→ **Directions for this task**:
What do the lines say, reproduced word for word, from the first of the entries below through the line bearing "According to r2SCAN, KLiSO4"?

*** Opening Listed entries ***

Computed values

At the r2SCAN level, thallium molybdenum oxide (Tl$_{2}$MoO$_{4}$) [C2, #5] (remark: signs depend on the cell's orientation) shows a purely electronic Pockels coefficient r61 of -0.86 pm/V, a purely electronic Pockels coefficient r22 of 0.42 pm/V, a purely electronic Pockels coefficient r32 of 0.46 pm/V, a purely electronic Pockels coefficient r43 of 0.46 pm/V, a purely electronic Pockels coefficient r12 of -0.81 pm/V and a purely electronic Pockels coefficient r63 of -0.09 pm/V.

According to r2SCAN, KLiSO4 [P31c] (remark: signs depend on the cell's orientation) has a purely electronic Pockels coefficient r33 of -0.61 pm/V, a purely electronic Pockels coefficient r51 of 0.39 pm/V, a purely electronic Pockels coefficient r13 of 0.39 pm/V and a purely electronic Pockels coefficient r11 of -0.35 pm/V.

According to r2SCAN and r2SCAN+rVV10, In2S3 [Cm] (remark: signs depend on the cell's orientation) has a purely electronic Pockels coefficient r62 of 0.01 pm/V, a purely electronic Pockels coefficient r11 of -0.39 pm/V, a purely electronic Pockels coefficient r21 of 0.01 pm/V, a purely electronic Pockels coefficient r31 of 1.84 pm/V, a purely electronic Pockels coefficient r53 of 1.56 pm/V and a purely electronic Pockels coefficient r23 of 0.55 pm/V.

At the r2SCAN level, zinc indium gallium oxide (Zn$_{3}$InGaO$_{6}$) [R3m, #160] (remark: signs depend on the cell's orientation) shows a purely electronic Pockels coefficient r33 of 0.83 pm/V, a purely electronic Pockels coefficient r13 of -0.15 pm/V, a purely electronic Pockels coefficient r51 of -0.15 pm/V and a purely electronic Pockels coefficient r22 of 0.07 pm/V.

According to r2SCAN, Ba3SiO5 [P-43m] (remark: signs depend on the cell's orientation) has a purely electronic Pockels coefficient r41 of -1.87 pm/V.

At the r2SCAN level, Ba$_{2}$TiOF$_{6}$ [Cc, #9] (remark: signs depend on the cell's orientation) shows a purely electronic Pockels coefficient r33 of 2.47 pm/V, a purely electronic Pockels coefficient r11 of -1.36 pm/V, a purely electronic Pockels coefficient r31 of -1.12 pm/V, a purely electronic Pockels coefficient r51 of 0.87 pm/V, a purely electronic Pockels coefficient r53 of -1.03 pm/V and a purely electronic Pockels coefficient r13 of 0.94 pm/V.

According to r2SCAN, Ge$_{2}$B$_{2}$O$_{5}$ [P1, #1] (remark: signs depend on the cell's orientation) has a purely electronic Pockels coefficient r11 of -0.27 pm/V, a purely electronic Pockels coefficient r23 of -0.03 pm/V, a purely electronic Pockels coefficient r21 of 0.43 pm/V, a purely electronic Pockels coefficient r33 of 0.31 pm/V, a purely electronic Pockels coefficient r32 of 0.04 pm/V and a purely electronic Pockels coefficient r52 of -0.22 pm/V.

At the r2SCAN and r2SCAN+rVV10 level, W$_{3}$MoSe$_{4}$S$_{4}$ [P$\bar{6}$m2, #187] (remark: signs depend on the cell's orientation) shows a purely electronic Pockels coefficient r22 of -0.33 pm/V.

According to r2SCAN, sodium niobium sulfide (NaNbS$_{6}$) [Cc, #9] (remark: signs depend on the cell's orientation) has a purely electronic Pockels coefficient r11 of -1.75 pm/V, a purely electronic Pockels coefficient r23 of 0.82 pm/V, a purely electronic Pockels coefficient r42 of 0.58 pm/V, a purely electronic Pockels coefficient r53 of -0.37 pm/V, a purely electronic Pockels coefficient r62 of 0.49 pm/V and a purely electronic Pockels coefficient r31 of -0.26 pm/V.

At the r2SCAN level, NaCaBe$_{2}$(BO$_{3}$)$_{2}$F [Cc, #9] (remark: signs depend on the cell's orientation) shows a purely electronic Pockels coefficient r42 of -0.17 pm/V, a purely electronic Pockels coefficient r13 of 0.14 pm/V, a purely electronic Pockels coefficient r11 of -0.22 pm/V, a purely electronic Pockels coefficient r23 of -0.15 pm/V, a purely electronic Pockels coefficient r62 of -0.09 pm/V and a purely electronic Pockels coefficient r51 of 0.16 pm/V.

According to r2SCAN, Sr(OH)Cl [P63mc] (remark: signs depend on the cell's orientation) has a purely electronic Pockels coefficient r33 of -0.73 pm/V, a purely electronic Pockels coefficient r13 of -0.12 pm/V and a purely electronic Pockels coefficient r51 of -0.12 pm/V.

According to r2SCAN, KSi$_{2}$BO$_{6}$ [P2$_{1}$2$_{1}$2$_{1}$, #19] (remark: signs depend on the cell's orientation) has a purely electronic Pockels coefficient r52 of 0.10 pm/V, a purely electronic Pockels coefficient r41 of 0.10 pm/V and a purely electronic Pockels coefficient r63 of 0.10 pm/V.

Simulation summary

[ωB97X-D3(BJ)] gaseous IrH⁻, doublet, anion of: iridium monohydride: zero point energy (ZPE) = 0.140 eV, harmonic frequency = 2255 cm^-1
[harmonic transition-state theory on rev-vdW-DF2] decomposition of chemisorbed or physisorbed HN(CH3)2 to surface-bound N(CH3)2 and H on Al/Ni-terminated NiAl(110) (remark: this method missed its lab check on barriers): log10 of the forward rate coefficient in s⁻¹ at 200 °C = 4.2, log10 of the forward rate coefficient in s⁻¹ at 300 °C = 5.8, log10 of the forward rate coefficient in s⁻¹ at 400 °C = 6.9, log10 of the backward rate constant in site⁻¹ s⁻¹ at 300 °C and unit coverages = 7.8, log10 γ at 300 °C, γ = reaction probability per gas-surface collision = -2.1
[LAK ΔSCF on r2SCAN geometries] amorphous In-Ga-Zn oxide (In:Ga:Zn = 2:2:1), In atom (neighbours O at 2.01, 2.10, 2.14, 2.21, 2.39 and 2.51 Å; nearest metal Ga at 2.96 Å; 2.54 Å from the defect) at interstitial H (charge +1; as a hydroxyl; nearest metals Zn at 2.3 Å, In at 2.5 Å, Zn at 2.6 Å, In at 2.6 Å and In at 2.8 Å) (remark: not checked against measurements; a learned potential made the glass; without the cell's charged background, about 0.2 eV higher per unit of positive charge): In 3d core-level binding energy shift relative to the In average in the defect-free film = -0.21 eV
[B2GP-PLYP-D3(BJ)//ωB97X-D3(BJ)] gas-phase ion-pair formation e⁻ + GaF3(NHMe2) → GaF2(NHMe2)⁺ + F⁻ + e⁻ (remark: not checked against measurements): thermodynamic energy threshold E_thr at 0 K = 9.12 eV
[scalar-relativistic ωB97M-V] single gas-phase pair of neutral Ba and Ir atoms, lowest electronic state found, relative to the separate atoms (remark: not checked against measurements; lacks spin-orbit coupling, which matters here): interatomic potential at 1.2 Å = 128.3 eV, interatomic potential at 1.3 Å = 79.37 eV, interatomic potential at 1.4 Å = 48.42 eV, interatomic potential at 1.5 Å = 28.66 eV, interatomic potential at 1.6 Å = 16.03 eV, interatomic potential at 1.8 Å = 3.052 eV
[r2SCAN ΔSCF on r2SCAN+rVV10 geometries] pristine p(2×2)-reconstructed Ge(100) with buckled dimers, Si atom (in Cl3Si; bonded to 3 Cl, and to Ge of the surface) of reacted SiCl4 (split into Cl3Si (on Ge) and Cl (on Ge)), coverage 0.78 per nm² (remark: its lab check passed, but had no case like this; other products may be lower): EB(Si 2p3/2) (adsorbate-free surface E_vac = 0, calibrated to one experimental line) = 107.08 eV
[rev-vdW-DF2] the reaction SiBrCl3* → SiBrCl2* + Cl* on Si-terminated C54-TiSi2(111): Si-Cl bond length in the transition state (breaking bond) = 2.19 Å, imaginary frequency of the transition state (magnitude, rigid slab) = 77 cm^-1, q_ads(TS), net Bader charge = -0.36 e, zero-point energy correction to the forward activation energy = -0.03 eV
[rev-vdW-DF2//r2SCAN+rVV10] GaN(0001) with H background coverage around the reaction site, reaction NH2* + H* → NH3(g) (recombinative desorption) at two neighbouring top atoms (B-NH2 and Ga-H), H on three top atoms in four, 1.05 nm² cell (remark: r2SCAN+rVV10 missed its lab check on barriers; the reference surface relaxed to a lower form): energy barrier = 1.21 eV, barrier for the back reaction of the adsorbed products = 0.51 eV, energetic span δE, max(Ej − Ei) with state j after state i, desorption included = 1.86 eV
[LDA on rescaled PBEsol geometries] RuAl (Pm-3m, cubic), step along [011] on the Al-terminated (100) surface, unreconstructed, one layer high, from the vicinal (2 -1 1) surface with terraces 4.2 Å wide, lowest-energy edge termination in PBEsol at midway chemical potentials, whose least coordinated atom is Al with 6 neighbours, stoichiometric (remark: the same calculation in r2SCAN+rVV10 missed its lab check): step formation energy E_step per unit cell along the step = 1356 meV, E_step per unit length = 323.7 meV/Å
[rev-vdW-DF2] TS for inward diffusion of O at Si-terminated IrSi(011), axes b < a < c, the most weakly bound atom of an adsorbed layer of 5.1 O atoms/nm² (4 per cell), with the others left on the surface, between its most stable site on the surface and that up to 2.15 Å deep (remark: the layer reconstructs the surface, and other reconstructions may be lower; a whole plane shifted sideways, so it may depend on the slab's size; the saddle leads to a state with another adatom moved): O Bader charge = -1.21 e
[rev-vdW-DF2//r2SCAN+rVV10] rearranged configuration of the OH-covered amorphous Al2O3 surface after exchange of 0.9 OH groups per nm² for Cl, reaction OH(surface) + 1/2 Cl2(g) → Cl(surface) + 1/2 O2(g) + 1/2 H2(g), 1.11 nm² cell (remark: not checked against measurements; one patch of a glass that a learned potential made): mean reaction energy between zero coverage and this coverage = 1.23 eV
[HSE06 on r2SCAN geometries] In2O3 in the amorphous state, O atom (bonded to 3 In; 3.03 Å from the defect) (the lower in coupling of 2 such) at an O vacancy (charge 0; the missing O was bonded to 4 In; nearest metals In at 1.6 Å, In at 1.8 Å, In at 2.2 Å, In at 2.5 Å and In at 3.6 Å) (remark: such values missed their lab check; a learned potential made the glass): ¹⁷O C_Q = 3.68 MHz
[ωB97M-V/SMD//B3LYP-D4] cleavage of the Si–C bond in Si(CH3)2(OH)-CH3, a molecular model of low-k organosilicate glass, by the F⁻ ion in water, 3 further explicit waters, etchant at 1 mol/L, direct path with no adduct (remark: this method missed its lab check; the change with temperature is unreliable): Gibbs free energy barrier at 80 °C (largest rise from the reactants or any preceding minimum) = 181.5 kJ mol⁻¹, lg(k/s⁻¹) per bond from Eyring theory at 80 °C and c(etchant) = 1 mol/L = -14.0
[PBEsol on HSE06 geometries] hexagonal La2O3, H–vacancy complex (H_i–v_O), charge -2, spin 3/2, on the O site with 4 La at a mean 2.39 Å, about C3v symmetry, nucleus: O with 4 La at 2.31 to 2.46 Å, 2.41 Å from the atom with the most spin, mean of 3 alike (remark: the ground state is unsure; the sign means little, as η is near 1): ¹⁷O CQ = 1.06 MHz
[HISS] oxygen vacancy in 3:1:2 amorphous In-Ga-Zn oxide (In:Ga:Zn cation ratio) (remark: a learned potential made the glass; not checked against measurements): spread (σ) between samples of the long-range migration energy barrier from the most stable site, charge +2 = 0.29 eV
[PBEsol on r2SCAN+rVV10 geometries] Sr3Ti2O7 in the Ruddlesden-Popper structure, (001) film clamped to the lattice of SrRuO3, space group I4/mmm, the ideal Ruddlesden-Popper cell's axes a ≤ b (remark: not checked against measurements): avg. Sr Born effective charge (BEC, aa component) = 2.44 e, mean strontium dynamical effective charge along the b axis = 2.44 e, Born effective charge along c averaged over all Sr ions = 2.69 e, avg. Ti Born effective charge (BEC, aa component) = 7.03 e, mean titanium dynamical effective charge along the b axis = 7.03 e, Born effective charge along c averaged over all Ti ions = 5.89 e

*** Closing Listed entries ***

→ **Result for this exercise**:
Computed values

At the r2SCAN level, thallium molybdenum oxide (Tl$_{2}$MoO$_{4}$) [C2, #5] (remark: signs depend on the cell's orientation) shows a purely electronic Pockels coefficient r61 of -0.86 pm/V, a purely electronic Pockels coefficient r22 of 0.42 pm/V, a purely electronic Pockels coefficient r32 of 0.46 pm/V, a purely electronic Pockels coefficient r43 of 0.46 pm/V, a purely electronic Pockels coefficient r12 of -0.81 pm/V and a purely electronic Pockels coefficient r63 of -0.09 pm/V.

According to r2SCAN, KLiSO4 [P31c] (remark: signs depend on the cell's orientation) has a purely electronic Pockels coefficient r33 of -0.61 pm/V, a purely electronic Pockels coefficient r51 of 0.39 pm/V, a purely electronic Pockels coefficient r13 of 0.39 pm/V and a purely electronic Pockels coefficient r11 of -0.35 pm/V.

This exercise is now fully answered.